→ **GOAL OF THE EXERCISE**
Copy each line below in which the word "relative" occurs.

[Items listed in a dataset]
++++++++

A fitted model's guesses for known or invented materials (not simulated directly):

## orthorhombic FeP2(010)/cubic BP(110) heterojunction
ML-r2SCAN+rVV10 with HSE06 band edges results
valence band lineup (FeP2 measured from BP): -0.76 eV

## Zn56Mg7CaO64 in Cm
ML-r²SCAN results
predicted bandgap: 1.55 eV

## P2/c MgWO4(110) on Pbcn V2C(110)
ML-r2SCAN+rVV10 results
remark: this method failed a lab check
W_sep: 3.01 J m-2

## VGe3 in Pm-3m, v_Ge^{0} defect, Ge-rich
ML-r²SCAN results
formation energy: 0.08 eV

## PdBr2 in R-3
ML-r²SCAN results
electronic part of the relative permittivity at the r²SCAN level: 6.07

## amorphous Ge4S57Te39
ML-r2SCAN+rVV10 results
remark: a learned potential made the glass
energy of formation from the elements: 0.10 eV atom⁻¹

## PbTiO3/Ca0.5Pb0.5ZrO3 on CaHfO3(001)
an ML model of a dielectric-dependent hybrid with spin–orbit coupling results
remark: this method failed a lab check
valence band lineup (PbTiO3 measured from Ca0.5Pb0.5ZrO3): -0.03 eV

## LaZnFe3P3Ir3 in P-62m, (21-30) surface
ML-GGA-PBEsol results
surface energy σ: 1.93 J m-2

## Cu14Ga4Zn2Mn3 (101) surface in P4/mmm
an ML model of the study of adsorption in HSE06 (starting from r2SCAN's structures) results
E_ads(H) from HSE06: -0.40 eV

## ordered NiIn0.5Al0.5Se2 in P2_1
ML-r2SCAN+rVV10 results
average lattice thermal conductivity κL at 300 K without isotope scattering (Boltzmann transport equation, r2SCAN): 1.51 W/(m·K)

## ordered Ag2PtI4.5Cl1.5 in R-3
ML-r2SCAN+rVV10 results
predicted bandgap: 0.66 eV

## junction between PbHfO3 and PbHfxTi1−xO3 (x = 0.75) (substrate: NaTaO3(001))
an ML model of a dielectric-dependent hybrid with spin–orbit coupling results
remark: this method failed a lab check
conduction band lineup (PbHf0.75Ti0.25O3 measured from PbHfO3): 0.04 eV

## ScBiSr2O6 in P2_1/c, Sn_Sc defect, in the growth that favours it most
ML-r2SCAN with HSE06 band edges results
remark: further charges may be stable
formation energy ΔEf with the Fermi level at the center of the bandgap: -0.32 eV

## junction between ZnxCd1−xSe (x = 0.5625) and InxAl1−xP (x = 0.6875) (substrate: InP(110))
ML-HSE06 with spin–orbit coupling results
remark: this method failed a lab check
conduction band lineup (In0.6875Al0.3125P measured from Zn0.5625Cd0.4375Se): 0.36 eV

## amorphous Ge10Se44Te46
ML-r2SCAN+rVV10 results
remark: a learned potential made the glass
mass density (ρ): 5.02 g/cm³

## Ru4H3LaC12O12 in Cm
ML-r2SCAN+rVV10 results
me*: 7.7 m0

## ZrMnMgS4 in Imma, Mg–S antisite pair, charge: 0
ML-r2SCAN+rVV10 results
antisite pair formation energy (nearby sites): 4.23 eV

## amorphous BO0.896N0.403
ML-r2SCAN+rVV10 results
remark: a learned potential made the glass
elastic modulus (E): 64 GPa

## film of crystalline WC on a-SiO2
ML-r²SCAN results
remark: a learned potential made the glass
ideal work of separation with unrelaxed surfaces: 0.63 J m-2

## FeH2P3O10 (201) surface in Pnma, from the bulk band edges
ML-HSE results
E_vac − E_VBM: 9.82 eV

## CaSc9TiO18B in P6_3/m
ML-r²SCAN results
bulk modulus B0: 166 GPa

## film of largely disordered Zn3Zr on a-HfO2
ML-r²SCAN results
remark: a learned potential made the glass
ideal work of separation with unrelaxed surfaces: 2.45 J m-2

## RhBaB in P4/nmm
ML-r²SCAN results
bulk resistivity at room temperature: 34.3 micro-ohm cm

## IrSn3Ni2CaBa2 in P1
ML-r²SCAN results
shear modulus of elasticity: 24.0 GPa

## ordered MgSe0.75S0.25 (01-12) surface in R-3m
ML-r2SCAN+rVV10 results
E_vac − E_VBM: 5.75 eV

## single-layer Bi2Te3/Ca2N
ML-r2SCAN+rVV10 results
work of separation without relaxation: 2.00 J m-2

## fcc Ag, Sn in dilute solid solution
ML-r²SCAN results
enthalpy of dissolution of the solute from its elemental form: 0.04 eV

## film of WIr on AlGaN2(0001)
ML-r²SCAN results
energy per unit interface area: 2.23 J m-2

## single-layer MoSi2N4/TiS2
ML-r2SCAN+rVV10 with HSE06 band edges results
remark: this method failed a lab check
n-SBH: 1.94 eV

## Al12NiO19 in P6_3/mmc
ML-G0W0 with spin-orbit coupling results
predicted bandgap: 6.25 eV

## Ga3AlN4 in Cm, Si on Al's site
ML-r2SCAN with HSE06 band edges results
remark: further charges may be stable
(+1/0) thermodynamic transition level above the valence band edge: 3.73 eV

## MgPtHf (010) surface in Cmcm
ML-r²SCAN results
vacuum work function: 3.19 eV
{"compound": "HgInAlTe4", "space_group": "I-4, tetragonal", "method": "ML-r2SCAN and r2SCAN+rVV10", "electronic permittivity": 9.0}
{"compound": "barium hexatitanate", "space_group": "P-1, triclinic", "method": "ML-DD-r2SCANH with spin-orbit coupling", "estimated band gap [eV]": 4.73}
{"compound": "Cs3Ag2ScBr8", "space_group": "P-3m1, trigonal", "method": "ML-r2SCAN+rVV10", "estimated band gap [eV]": 2.94}
{"compound": "film of NdBO3(011) on TeO2(101)", "method": "ML-r2SCAN+rVV10 with HSE06 band edges", "remark": "4f levels left out", "valence offset (film less substrate) [eV]": 0.14}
Machine-learning estimates for possibly hypothetical materials:

[ML-r2SCAN] SnAg3MgSr3 in I4/mmm, no. 139: estimated band gap = 0.00 eV
[ML-rev-vdW-DF2] As3PN4O16F4 in Cc, no. 9: estimated band gap = 2.61 eV
[ML-r2SCAN] Pd3Mg2P2 in C2/m, no. 12: estimated band gap = 0.00 eV
[ML-r2SCAN] PtAuSbO6 in P-31c: estimated band gap = 0.32 eV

Compound  Space group  Method  Debye temperature TD [K]
Ag₁₂Cs₃Mo₆O₂₅  C2/m  ML-r2SCAN+U  181
Zr4CuN  P4/mcc  ML-r2SCAN  344
Cr₂TiV₂  Cmcm  ML-r2SCAN  367
Lu2Zr3Bi12Se3O24  P4/mmm  ML-r2SCAN  282
OSr₂Zn₃  P4/mmm  ML-r2SCAN  277
CaIn₂Mg₂Sr  P3̄m1  ML-r2SCAN  275
BiCu₃  Pm3̄m  ML-r2SCAN  215
Bi₅Pd₁₃  P3̄m1  ML-r2SCAN  187
Ge₆MnN₈  Imm2  ML-r2SCAN  534
Au₃Ba₂PtSb₄  P2/m  ML-r2SCAN+rVV10  166
Ca₄MoO₆  C2/c  ML-r2SCAN+U  530
S₅SnY₂  P2₁/c  ML-r2SCAN  338
Cl₃OPa  C2/m  ML-r2SCAN+rVV10  180
C₁₄H₁₂N₄TiSe₂  Pc  ML-r2SCAN+rVV10  249
S₉Sc₅Si₂Ti₂  I4/m  ML-r2SCAN  486
Ca₄N₈Ta₃Zr  R3̄m  ML-r2SCAN  640
AlHf₂Pd₉  P4/mmm  ML-r2SCAN  350
F₄FrGa  Cmc2₁  ML-r2SCAN  235
MnSi  C2/m  ML-r2SCAN  576
LaNp₂Rh₂  P4/mbm  ML-r2SCAN  162
Ga₂₆InN₂₇  Fm3̄m  ML-r2SCAN  662
BaFe₂La₂Tc₄  P6̄m2  ML-r2SCAN  192
Ga₄InS₇  Pmn2₁  ML-r2SCAN  252
LaCu4P8  I4/mmm  ML-r2SCAN  427
Cu₃Zn₂Zr₃  Pmmm  ML-r2SCAN  284
Al₉LaNi₂  P6/mmm  ML-r2SCAN  422
InNb₄Pt₂Ru₄Sc₅  P3̄m1  ML-r2SCAN  356
CaCuGaPt  F4̄3m  ML-r2SCAN  189
Ag₃Ga₂Mn₄Ni₆Pd₉  P3̄m1  ML-r2SCAN  326
Te₃Ti₂  P3̄1c  ML-r2SCAN  266
Ba₄Sn₁₁Zr₄  Pm  ML-r2SCAN  233
Al₄SiV₃Zr₁₄  C2/m  ML-r2SCAN  343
{"compound": "CuTi/amorphous hafnium oxide stack, with 7 interfacial O atoms per nm²", "method": "ML-r²SCAN", "remark": "a learned potential made the glass; this method failed a lab check", "EWF [eV]": 3.86}
{"compound": "amorphous Si-Zr-La-O-N (cation ratio Si:Zr:La = 66:19:15, N/(N+O) = 0.42)", "method": "ML-r2SCAN+rVV10", "remark": "a learned potential made the glass", "density ρ [g/cc]": 4.00}
{"compound": "OS5Sr6", "space_group": "#12", "system": "oxygen-site bromine", "method": "ML-HSE06", "remark": "further charges may be stable", "(+/0) level relative to the valence band maximum [eV]": 3.65}
{"compound": "AuCoGa8MoW6", "space_group": "#57", "method": "ML-r²SCAN", "predicted band gap [eV]": 0.00}
{"compound": "B2Mg3", "space_group": "#167", "system": "(11-23) surface plane", "method": "ML-r²SCAN", "work function Φ [eV]": 3.66}
{"compound": "Be3BiCu6I17Sn", "space_group": "#1", "system": "antisite copper on the beryllium sublattice", "method": "ML-r2SCAN+rVV10 with HSE06 band edges", "remark": "further charges may be stable", "(+/0) level relative to the valence band maximum [eV]": 0.09}
{"compound": "BiF56Rh7Sn8", "space_group": "#65", "system": "(151) surface plane", "method": "an ML model of the study of adsorption in HSE06 (starting from r2SCAN's structures)", "ΔE_H* (HSE06) [eV]": -1.51}
{"compound": "Ba5Bi2F20Re", "space_group": "#1", "method": "ML-r2SCANh", "predicted band gap [eV]": 3.54}
{"compound": "cubic YIr2(100)/cubic indium phosphide (111)A stack, lattice match 3", "method": "ML-r2SCAN+rVV10 with HSE06 band edges", "remark": "this method failed a lab check", "ΦBn [eV]": 0.45}
{"compound": "Mg2AgGa2", "space_group": "C2/m", "system": "(100) surface", "method": "ML-r²SCAN", "work function Φ [eV]": 3.81}
{"compound": "BaCeK2S4", "space_group": "#74", "system": "migration of the potassium interstitial, ion charge: 2, path: the easiest", "method": "ML-HSE06 on a learned potential's paths", "activation energy for migration [eV]": 0.29}
{"compound": "Mn7O8RhSr", "space_group": "#216", "method": "ML-r²SCAN", "electron effective mass [m₀]": 0.48}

Learned estimates of DFT results

ML-r²SCAN+U gives monoclinic Na₂₀Be₃ZnO₁₆ (space group C2) a shear modulus of 27.6 GPa. ML-r²SCAN+rVV10 gives triclinic Ag₁₈Ce₅RuO₁₈ (space group P1) a shear modulus of 18.6 GPa. ML-DFT-r2SCAN gives rhombohedral Y₃Ni₇Zn₂ (space group R3̄m) a shear modulus of 57 GPa. ML-r²SCAN+rVV10 predicts that hexagonal Sr₆GaN₅ (space group P6₃/mcm) has a shear modulus of 30.8 GPa.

Values estimated by a neural network:

formula & functional & density (d) [g/cm³] \\
\hline
amorphous Ge85Mg15 oxide & an ML model of a learned potential & 3.3 \\
a-SiLaOxNy (Si:La = 72:28, O:N = 84:16) & an ML model of a learned potential & 3.7 \\
a-Ga0.22Sb0.18Te0.44S0.16 & an ML model of a learned potential & 5.2 \\
amorphous Al62Mg31Ta7 oxide & an ML model of a learned potential & 3.5 \\
a-Si0.52La0.37Ti0.11O1.815 & an ML model of a learned potential & 4.1 \\
a-Ge0.09Sb0.44Se0.47 & an ML model of a learned potential & 5.2 \\
a-Ga0.08Ge0.26Te0.66 & an ML model of a learned potential & 5.3 \\
a-Si0.48Mg0.44Al0.08O1.52 & an ML model of a learned potential & 2.6 \\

Learned estimates of DFT results for materials that may not exist

When BaCaO₆Ti₂ (Pmc2₁, #26) is calculated with ML-r²SCAN, the αel is 17.7 Å³ per formula unit.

Machine-learning estimates for possibly hypothetical materials

Calculations on AlAs1−xSbx (x = 0.25)/Al0.125Ga0.875As0.625Sb0.375 on a (001) GaSb substrate with ML-HSE06 with spin–orbit coupling (remark: this method failed a lab check) yield an electron barrier from the first layer into the second of -0.35 eV.
With ML-HSE06 with spin–orbit coupling, we obtain for In0.875Al0.125P/Hg0.125Zn0.6875Cd0.0625Mg0.125S0.9375Se0.0625 on GaAs0.25Sb0.75(001) (remark: this method failed a lab check) an electron barrier from the first layer into the second of -0.06 eV.
With ML-HSE06 with spin–orbit coupling, we obtain for InAs/In0.4375Al0.5625As0.1875Sb0.8125 on a (110) InP substrate (remark: this method failed a lab check) an electron barrier from the first layer into the second of 0.84 eV.
Calculations on InAs1−xSbx (x = 0.25)/AlP on a (001) InAs substrate with ML-HSE06 with spin–orbit coupling (remark: this method failed a lab check) yield an electron barrier from the first layer into the second of 0.38 eV.
Calculations on In0.5625Al0.4375As/InP on GaSb(001) with ML-HSE06 with spin–orbit coupling (remark: this method failed a lab check) yield an electron barrier from the first layer into the second of -0.07 eV.
With ML-HSE06 with spin–orbit coupling, we obtain for Si1−xGex (x = 0.15625)/Ge on a (110) GaAs substrate (remark: this method failed a lab check) an electron barrier from the first layer into the second of 0.37 eV.
With ML-HSE06 with spin–orbit coupling, we obtain for InAs1−xPx (x = 0.875)/Hg0.3125Cd0.5Mg0.1875S0.875Se0.125 on a (001) GaSb substrate (remark: this method failed a lab check) an electron barrier from the first layer into the second of -0.16 eV.
With ML-HSE06 with spin–orbit coupling, we obtain for In0.625Al0.0625Ga0.3125P/InxGa1−xAs (x = 0.375) on a (001) Al0.875Ga0.125As substrate (remark: this method failed a lab check) an electron barrier from the first layer into the second of -0.42 eV.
Crystal	Functional	Remark	Estimated Tauc gap [eV]
amorphous Ge41Se27Sn32	ML-r2SCAN with HSE06's shift	a learned potential made the glass; this method failed a lab check	0.30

++++++++

→ **OUTPUT OF THE EXERCISE**
electronic part of the relative permittivity at the r²SCAN level: 6.07
{"compound": "OS5Sr6", "space_group": "#12", "system": "oxygen-site bromine", "method": "ML-HSE06", "remark": "further charges may be stable", "(+/0) level relative to the valence band maximum [eV]": 3.65}
{"compound": "Be3BiCu6I17Sn", "space_group": "#1", "system": "antisite copper on the beryllium sublattice", "method": "ML-r2SCAN+rVV10 with HSE06 band edges", "remark": "further charges may be stable", "(+/0) level relative to the valence band maximum [eV]": 0.09}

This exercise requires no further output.